■ **Brief**:
The number of lines below containing the word "vacancy" is all that should be returned.

[Stored data entries]
⁂

Properties predicted by machine learning for real and hypothetical materials (not simulated directly)

[ML-r²SCAN+rVV10 with HSE06 band edges] purple plague (111)/titanium trisulfide monolayer junction (remark: this method failed a lab check): electron injection barrier = 0.13 eV
[ML-r2SCAN] Sr2RuO5 (space group P21/c), at 300 K: isotopically pure κph = 1.68 W m⁻¹ K⁻¹
[ML-r2SCAN] NaBa4Al2B8O18Cl3 (space group P42nm): effective mass of electrons = 0.60 m_e
[ML-r²SCAN+rVV10] Hg7Fe24RhTe32 (space group P-43m): shear modulus G = 15.1 GPa
[ML-r²SCAN with HSE06 band edges] ZrRu2/boron arsenide (001) stack (remark: this method failed a lab check): electron injection barrier = 1.10 eV
[ML-HSE06] Cs2UOI5 (space group I4mm), (110) surface, from the bulk band edges: ionization potential = 6.41 eV
[ML-r2SCAN] Gd3LuGe4O14(11-20) slab (space group R-3m): ionization potential = 5.65 eV
[ML-r2SCAN] La2ZnO4(001) slab (space group I4/mmm): specific surface energy = 0.92 J/m²
[ML-r²SCAN, quasi-harmonic to first order] Ta3V2NbSb (space group Fd-3m): r²SCAN orientation-averaged coefficient of linear thermal expansion at 300 K = 6.8 ×10⁻⁶ K⁻¹
[an ML model of a dielectric-dependent hybrid with spin–orbit coupling] junction between barium stannate and CaHf0.25Sn0.75O3 on a (001) GdScO3 substrate (remark: this method failed a lab check): ΔEv (BaSnO3 relative to CaHf0.25Sn0.75O3) = 0.01 eV
[ML-r2SCAN] CuAu4Ga2 (space group R-3m), neutral gold vacancy (V_Au), Au-rich: E_form = 0.33 eV
[ML-HSE06] ordered Mg0.25Zn0.75O (space group Cm), aluminum dopant on a zinc site (Al_Zn) (remark: further charges may be stable): (+/0) donor level above the valence band = 3.06 eV
[ML-HSE06] PbAsO2Cl (space group P212121): estimated bandgap = 4.47 eV
[ML-r2SCAN] Ca5NbN5 (space group Cm), (001) surface: specific surface energy = 0.96 J/m²
[ML-r2SCAN] CdNi/zirconia stack, with 4.5 O/nm² at the interface (remark: a learned potential made the glass; this method failed a lab check): effective workfunction Φ_eff = 4.69 eV
[ML-r²SCAN+rVV10] AlBiSbAs (space group P3m1): formation enthalpy = -0.11 eV atom⁻¹
[ML-r²SCAN+rVV10 with HSE06 band edges] platinum(110)/tungsten diselenide monolayer junction (remark: this method failed a lab check): electron injection barrier = 1.02 eV
[ML-r2SCAN] ZrV12Cr2FeSi3 (space group P2/m): ħω_p = 2.10 eV
[ML-GW (G0W0 from HSE06)] Li8Be5(BO3)6 (space group P-1): estimated bandgap = 10.03 eV
[ML-r²SCAN+rVV10] a-Si–P–B–O (20.6 at.% Si, 7.9 at.% P, 4.3 at.% B and 67.3 at.% O) (remark: a learned potential made the glass): energy of formation ΔEf = -2.73 eV atom⁻¹
[ML-HSE06] CaTiSb(PO4)3 (space group R3c): estimated bandgap = 3.54 eV
[ML-r2SCAN] NaZn2BO4 (space group I-42m) (remark: without LO-TO splitting): highest Γ-point phonon frequency = 892 cm⁻¹
[ML-r²SCAN+U] CeNi2F8 (space group C2/m) (remark: without LO-TO splitting): highest Γ-point phonon frequency = 534 cm⁻¹
[ML-r²SCAN with HSE06 band edges] cobalt aluminide/3C-SiC(110) stack (remark: this method failed a lab check): electron injection barrier = 0.55 eV
[ML-r²SCAN on a learned potential's paths] MnZn7 (space group P-6m2), migration of the zinc vacancy, path: the easiest: barrier height for migration = 0.34 eV
[ML-r²SCAN with HSE06 band edges] NbON (niobium oxynitride) (space group C2/m), oxygen antisite on the nitrogen site (O_N), in the growth that favours it most (remark: further charges may be stable): formation energy with the Fermi level at midgap = -0.78 eV
[ML-r2SCAN] CaY3In8 (space group P3m1): shear modulus G = 32.9 GPa
[ML-r2SCAN] CaLaGaMoO6 (space group Pc) (remark: without LO-TO splitting): highest Γ-point phonon frequency = 737 cm⁻¹
[ML-r²SCAN+rVV10 with HSE06 band edges] hafnium ditelluride/zirconium nitride chloride monolayer junction (remark: this method failed a lab check): electron injection barrier = 0.32 eV
[ML-r²SCAN+rVV10 with HSE06 band edges] PZT 50/50 (110) [perovskite (100)] with a lanthanum oxyorthosilicate (100) overlayer: ΔEv (La2SiO5 relative to Pb2ZrTiO6) = -1.10 eV
[ML-r²SCAN+rVV10 with HSE06 band edges] nickel ditelluride/tin diselenide monolayer junction (remark: this method failed a lab check): electron injection barrier = 0.16 eV
[ML-HSE06 with spin–orbit coupling] junction between gallium arsenide and In0.25Al0.75P0.625Sb0.375 on a (001) InP substrate (remark: this method failed a lab check): ΔEc (In0.25Al0.75P0.625Sb0.375 relative to GaAs) = 0.47 eV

⁂

■ **The completed task**:
2